Using the listing below, retype exactly the lines starting at the one with "At the ML-DFT (r2SCAN) level, Sc10Ga3Co12Cu15" and ending at the one with "Ga2Ba3Si3O12 (Ia-3d, No.", and include both.
-*-
Properties predicted by machine learning (not first-principles results).

According to ML-DFT (r2SCAN), Y₄Zr₃Si₃N₁₂ (space group No. 173) has a bulk elastic modulus of 170 GPa.
According to ML-DFT (r2SCAN), Zr₂SiCu₃ (space group No. 159) has a bulk elastic modulus of 144 GPa.
According to ML-r²SCAN+rVV10, K₂PbZn₂S₄ (space group No. 12) has a bulk elastic modulus of 39 GPa.
At the ML-DFT (r2SCAN) level, Li₇O₂ (space group No. 59) shows a bulk elastic modulus of 29 GPa.
According to ML-DFT (r2SCAN), Ti₃RhSc₂N (space group No. 227) has a bulk elastic modulus of 141 GPa.
According to ML-r²SCAN+U, YZr₂VO₈ (space group No. 82) has a bulk elastic modulus of 181 GPa.
At the ML-DFT (r2SCAN) level, V₂Pd₄Au₃ (space group No. 72) shows a bulk elastic modulus of 162 GPa.
At the ML-r²SCAN+rVV10 level, RbLaZn₄P₄ (space group No. 164) shows a bulk elastic modulus of 62 GPa.
According to ML-DFT (r2SCAN), Ni₂Pd₄Zn₅Si₂ (space group No. 166) has a bulk elastic modulus of 156 GPa.
At the ML-DFT (r2SCAN) level, Sc10Ga3Co12Cu15 (space group P2) shows a bulk elastic modulus of 127 GPa.
According to ML-DFT (r2SCAN), SAuPb (space group F-43m) has a bulk elastic modulus of 61 GPa.
At the ML-r²SCAN+rVV10 level, Zn12Te4Se7SO16 (space group P1) shows a bulk elastic modulus of 48 GPa.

Estimates, from a fitted model

Columns: ML-estimated shear wave velocity [m/s]; ML-estimated Debye temperature [kelvins]; ML-estimated polycrystalline bulk modulus [GPa]; ML-estimated highest Raman-active frequency [cm⁻¹]; ML-estimated formation enthalpy [eV/atom]
InEuCuS3, 2184 242 51 320 -1.25
Ga2Ba3Si3O12 (Ia-3d, No. 230), 3461 483 121 980 -3.12
CdTiNi2Sb2, 2461 299 99 260 -0.46
Pb2Co, 1563 179 76 160 0.16
MnEr2S4, 2349 264 75 330 -1.95
WRu2O6, 3268 482 257 810 -1.50
Ce3Si2, 2317 228 52 290 -0.74
BaH4WO6, 1903 264 36.5 2600 -1.86
Ca3In2Ti3O12 (Ia-3d, No. 230), 4015 557 144 780 -3.05
TiSi2CdSb2, 2669 293 72 390 -0.24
Values estimated by a neural network for possibly hypothetical materials:

ML-r²SCAN+U run on BiAlMoO6 (Pna2_1) (remark: without LO-TO splitting) finished: highest zone-center phonon = 909 cm⁻¹
an ML model of a learned potential run on a-Ga18Ge5Se71Si6 finished: density = 4.12 g/cm³
ML-r²SCAN+rVV10 run on AgInZrS4 (P4_122), (1 1 0) surface plane finished: ionization energy = 5.93 eV
ML-DFT-r2SCAN run on LaBi3Te6 (C2/m), (2 0 -1) surface plane finished: ionization energy = 5.45 eV
ML-DFT-r2SCAN run on Pd, dilute As impurity finished: heat of solution from its element = -0.95 eV
ML-DFT-HSE06 run on C11H14N2O4 (P2_1) finished: estimated band gap = 4.14 eV
ML-DFT-r2SCAN run on Cu3B7O13Cl (P-1), at 300 K finished: isotopically pure lattice thermal conductivity = 3.09 W/(m K)
ML-DFT-r2SCAN run on GaN(0001)/ScSi interface finished: interface energy = -0.37 J/m²
ML-r²SCAN with HSE06 band edges run on YWN3 (C2/c), substitutional calcium impurity at the nitrogen site (Ca_N), growth conditions giving the lowest defect formation energy (remark: further charges may be stable) finished: formation energy with Fermi level in mid gap = 2.70 eV
ML-r²SCAN+rVV10 with HSE06 band edges run on LiF(110) covered by Zn(0001) finished: electron barrier = 5.71 eV
ML-r²SCAN+rVV10 run on ML PtSe2/Os(10-10) interface finished: unrelaxed work of separation = 2.44 J/m²
ML-r²SCAN+rVV10 run on TiRuAs (P-62m), (21-31) surface plane finished: surface energy = 1.86 J/m²
ML-DFT-r2SCAN run on Zn2Ni5 (C2/c), (0 1 0) surface plane finished: work function = 4.60 eV
ML-r²SCAN+rVV10 run on BaPd2SnBi (P2_1/m) finished: estimated band gap = 0.00 eV
an ML model of a dielectric-dependent hybrid + SOC run on junction between β-Al0.25In0.25Ga1.5O3 and β-Al0.75Ga1.25O3 grown on β-Al1.5Ga0.5O3(010) (remark: this method failed a lab check) finished: hole barrier from the first layer into the second = 0.07 eV
ML-r²SCAN+rVV10 run on Rb2CeYAs8Se6S4 (P2/m) finished: estimated band gap = 0.60 eV
ML-r²SCAN+rVV10 run on a-C47Zr53 (ρ = 2.555 g/cm³) (remark: a learned potential made the glass) finished: formation energy = -0.36 eV/atom
ML-DFT-HSE06 run on LiMgNi3InO6 (C2/c) finished: estimated band gap = 4.01 eV
ML-DFT-r2SCAN run on MgCr3Si7 (R-3c) finished: formation energy = -0.08 eV per atom
ML-r²SCAN+D3 run on a-Ge18Se52Si30 (remark: a learned potential made the glass) finished: formation energy = -0.21 eV/atom
an ML model of a dielectric-dependent hybrid + SOC run on β-Al0.5In0.5GaO3/β-Al0.5Ga1.5O3 on β-Al1.5In0.5O3(001) (remark: this method failed a lab check) finished: electron barrier from the first layer into the second = 0.41 eV
ML-r²SCAN+rVV10 run on ML BiOCl/Y(10-10) interface finished: unrelaxed work of separation = 5.31 J/m²
ML-DFT-r2SCAN run on Zr2Pt2LuBi (I-42d), at 300 K finished: isotopically pure lattice thermal conductivity = 6.4 W/(m K)
ML-r²SCAN+rVV10 run on amorphous Zn72Zr28 oxide (remark: a learned potential made the glass) finished: density = 5.52 g/cm³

Estimates from a network trained on simulations for materials that may not exist (not first-principles results).

ML-r2SCAN+rVV10 run on monoclinic Ba2MoO5 (barium molybdenum oxide) (C2) finished: shear elastic modulus = 24 GPa
ML-DFT (r2SCAN) run on (SiO2)0.648(Al2O3)0.136(TiO2)0.216 glass (remark: a learned potential made the glass) finished: energy of formation = -3.0 eV/atom
ML-r2SCAN with HSE06's shift run on amorphous Hf47Ga41Si12 oxide (remark: a learned potential made the glass; this method failed a lab check) finished: predicted E_Tauc = 5.1 eV
ML-r2SCAN and HSE06 run on monoclinic BiCrO4 (bismuth chromium oxide) (P21/c) finished: low-frequency dielectric constant = 28
ML-DFT (r2SCAN) run on (Ta2O5)0.653(GeO2)0.347 glass (remark: a learned potential made the glass) finished: static relative permittivity = 16
ML-DFT (r2SCAN) run on cubic intermetallic Al4Fe9CuW8 (P-43m) finished: predicted bandgap energy = 0.0 eV
ML-r2SCAN+rVV10 run on rhombohedral ThH2I2 (R-3m) finished: average electron effective mass = 1.7 m₀
ML-DFT (r2SCAN) run on Si0.81Sc0.19O1.482N0.282 glass (remark: a learned potential made the glass) finished: energy of formation = -2.7 eV/atom
ML-DFT (r2SCAN) run on monoclinic PdUDy4Ba2O12 (C2/m), (001) face finished: surface formation energy = 1.1 J m-2
ML-DFT (r2SCAN) run on hexagonal Rh6CaGeAs3 (P-6m2), Ge and Rh on each other's sites, charge: 0 finished: close anti-site pair energy = 2.3 eV
ML-DFT (r2SCAN) run on orthorhombic intermetallic Th3Sc3TiIn5 (Pmm2) finished: shear elastic modulus = 37 GPa
ML-r2SCAN+rVV10 run on Ge59Sb19S22 glass (at.%) (remark: a learned potential made the glass) finished: formation energy E_f = 0.0 eV/atom
ML-r2SCAN+rVV10 run on (Al2O3)0.252(SiO2)0.503(B2O3)0.147(MgO)0.098 glass (remark: a learned potential made the glass) finished: formation energy E_f = -2.9 eV/atom
ML-hybrid DFT (HSE06) run on triclinic C14H13Cl2NO4 (P-1) finished: predicted bandgap energy = 3.6 eV
ML-DFT (r2SCAN) run on monoclinic Cr3Nb8TeO32 (C2/m) finished: effective mass of a hole (m*_h) = 7 m₀
ML-DFT (r2SCAN) run on Sr2NiRuTe6 (P21212) finished: predicted bandgap energy = 0.0 eV
ML-hybrid DFT (HSE06) run on InGa3O6 (P-1), Mg on In's site (remark: further charges may be stable) finished: (0/-1) thermodynamic transition level above the valence band edge = 0.9 eV
ML-hybrid DFT (HSE06) run on triclinic SnIn2Te3Se3 (P1) finished: predicted bandgap energy = 1.1 eV
an ML model of the study of a defect (r2SCAN, against HSE06's band edges, with one trapped carrier's self-interaction removed) run on rhombohedral ScAl3O6 (scandium aluminum oxide) (R-3), Ag in an interstitial position (remark: further charges may be stable) finished: energy of formation of the defect with the Fermi energy at the gap centre, in the growth limit that favours it = 6.8 eV
ML-r2SCAN with HSE06 band edges run on TiIr on N-terminated diamond(111) (remark: this method failed a lab check) finished: electron Schottky barrier = 1.6 eV
ML-DFT (r2SCAN) run on amorphous Al51P25Si24 oxide (remark: a learned potential made the glass) finished: static relative permittivity = 5.2
ML-r2SCAN+rVV10 run on La(111)/TiO2(101) (rutile type) (remark: this method failed a lab check) finished: interface separation energy = 2.5 J m-2
ML-hybrid DFT (HSE06) run on Ba5Se4Te (Immm), interstitial Te (remark: further charges may be stable) finished: (+1/0) thermodynamic transition level above the valence band edge = 0.3 eV
ML-r2SCAN+rVV10 run on Al(111)/thortveitite-structured Sc2Si2O7(111) (remark: this method failed a lab check) finished: interface separation energy = 0.8 J m-2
| Compound | Space group | Case | Theory | Remark | Result |
|---|---|---|---|---|---|
| Sc₄C₃ (110)/Ba₂OTe (001) stack | - | - | ML-r2SCAN+rVV10 | this method failed a lab check | work of separation (WoS) 0.86 J m-2 |
| junction between In₀.₅Al₀.₅As₀.₃₇₅Sb₀.₆₂₅ and AlGaSb (Al content 87.5%), (001) orientation, at the in-plane lattice constant of ZnTe | - | - | ML-HSE06+SOC | this method failed a lab check | CBM of Al₀.₈₇₅Ga₀.₁₂₅Sb relative to In₀.₅Al₀.₅As₀.₃₇₅Sb₀.₆₂₅ 0.38 eV |
| Sr₄La₆Mn₄Al₂Ga₃Cu₆ | P3 | - | ML-r²SCAN | without LO-TO splitting | highest Γ-point phonon frequency 246 cm⁻¹ |
| Mg(0001) on ZnGa2O4(001) (spinel structure) | - | - | ML-r2SCAN+rVV10 with HSE06 band edges | - | Schottky barrier to the conduction band 0.05 eV |
| Pt₃Sn (111) coating on SrHfO₃ (001) | - | - | ML-r2SCAN+rVV10 | this method failed a lab check | interfacial cleavage energy 1.23 J m-2 |
| amorphous Se72La28 oxide | - | - | ML-r²SCAN | a learned potential made the glass | form. energy -2.04 eV atom⁻¹ |
| junction between ZnTe and In₀.₄₃₇₅Al₀.₅₆₂₅As₀.₂₅P₀.₇₅, (001) orientation, at the in-plane lattice constant of InP | - | - | ML-HSE06+SOC | this method failed a lab check | CBM of In₀.₄₃₇₅Al₀.₅₆₂₅As₀.₂₅P₀.₇₅ relative to ZnTe -0.71 eV |
| crystalline Ru₃Cr/HfO₂ stack | - | - | ML-r²SCAN | a learned potential made the glass | unrelaxed W_sep 2.00 J m-2 |
| TiMg₃O₅ | P4mm | - | ML-r²SCAN | - | bulk modulus B 160 GPa |
| Rb₄HgS₃ | Cc | temperature: 300 | ML-r2SCAN+rVV10 | - | directionally averaged lattice thermal conductivity κ_l at 300 K for a monoisotopic composition (Peierls–Boltzmann equation, r2SCAN) 0.41 W m⁻¹ K⁻¹ |
| Sn₄As₁₉Te₆₁Se₁₆ glass | - | - | ML-r2SCAN+rVV10 | a learned potential made the glass | energy of formation from the elements 0.07 eV atom⁻¹ |
| H₁₂C₁₁N₃O₃ | P1̄ | hydrogen on the nitrogen site | ML-HSE | further charges may be stable | (1+/0) thermodynamic transition level above the valence band edge 0.44 eV |
| BaLa₂FeNi₂H₁₄ | P4̄m2 | - | ML-HSE | - | electronic dielectric constant 5.62 |
| Ba₅Ag₂Bi | I4/mcm | - | ML-r²SCAN | - | bulk modulus B 19.4 GPa |
| ScNbO₄ | P2/c | scandium interstitial | ML-HSE | further charges may be stable | (0/1-) thermodynamic transition level above the valence band edge 4.63 eV |
| LiNi₃O₆ | C2/m | - | ML-PBE0 | - | static k value 11.4 |
| KSrLa₂CrTc₃O₁₂ | R3 | - | ML-r²SCAN | - | E_f -2.53 eV atom⁻¹ |
| ZrRh₂Te₄ (001) surface | C2/m | - | ML-r²SCAN | - | surface energy γ 0.31 J m-2 |
| amorphous Sb35Ge34Zn31 oxide | - | - | ML-r2SCAN+rVV10 | a learned potential made the glass | tensile modulus 79 GPa |
| FeO(ClO₄) | P2/c | - | ML-r2SCAN+U | - | bulk modulus B 21.7 GPa |
| ZnInPTe (112̄0) surface | R3m | - | ML-r²SCAN | - | valence band maximum below the vacuum level 5.39 eV |
| YCoGe | I41md | - | ML-r2SCAN+rVV10 | - | bulk modulus B 97 GPa |
| BeWN2 | P63/mmc | - | ML-r²SCAN | - | directionally averaged lattice thermal conductivity κ_l at 300 K for a monoisotopic composition (Peierls–Boltzmann equation, r2SCAN) 42 W m⁻¹ K⁻¹ |
| Sn₂O(CCl₂) | Pccn | (001) surface, from the bulk band edges | ML-HSE | - | valence band maximum below the vacuum level 6.46 eV |
| Nb₆Ru₇Be (011̄2) surface | R3̄ | - | ML-r²SCAN | - | surface energy γ 2.69 J m-2 |
| amorphous Ni0.7N0.3O1.45 on GaN | - | - | ML-r2SCAN with hybrid band edges | a learned potential made the glass; this method failed a lab check | CBM of Ni₀.₇N₀.₃O₁.₄₅ relative to GaN 1.59 eV |
| Ti₃N₄ | Pnma | neutral titanium monovacancy, Ti-rich regime | ML-r²SCAN | - | ΔE_f 7.51 eV |
| Nb₇P₄ | C2/m | - | ML-GGA-PBEsol | - | ρ(300 K) 96 micro-ohm cm |
| Y₄CNS₂ | P3̄m1 | - | ML-r²SCAN | - | ω_p 3.28 eV |
| ZnIn₂S₄ | I4̄2m | - | ML-HSE | - | electronic dielectric constant 5.34 |
| Pd₃Sb₂S₂ (110) surface | I2₁3 | - | ML-r2SCAN+rVV10 | - | surface energy γ 0.81 J m-2 |
| 1L MoSSe (S side down)/Pb (110) | - | - | ML-r2SCAN+rVV10 with HSE06 band edges | this method failed a lab check | Schottky barrier to the conduction band 0.22 eV |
-*-
[OUTPUT OF THE TASK]:
At the ML-DFT (r2SCAN) level, Sc10Ga3Co12Cu15 (space group P2) shows a bulk elastic modulus of 127 GPa.
According to ML-DFT (r2SCAN), SAuPb (space group F-43m) has a bulk elastic modulus of 61 GPa.
At the ML-r²SCAN+rVV10 level, Zn12Te4Se7SO16 (space group P1) shows a bulk elastic modulus of 48 GPa.

Estimates, from a fitted model

Columns: ML-estimated shear wave velocity [m/s]; ML-estimated Debye temperature [kelvins]; ML-estimated polycrystalline bulk modulus [GPa]; ML-estimated highest Raman-active frequency [cm⁻¹]; ML-estimated formation enthalpy [eV/atom]
InEuCuS3, 2184 242 51 320 -1.25
Ga2Ba3Si3O12 (Ia-3d, No. 230), 3461 483 121 980 -3.12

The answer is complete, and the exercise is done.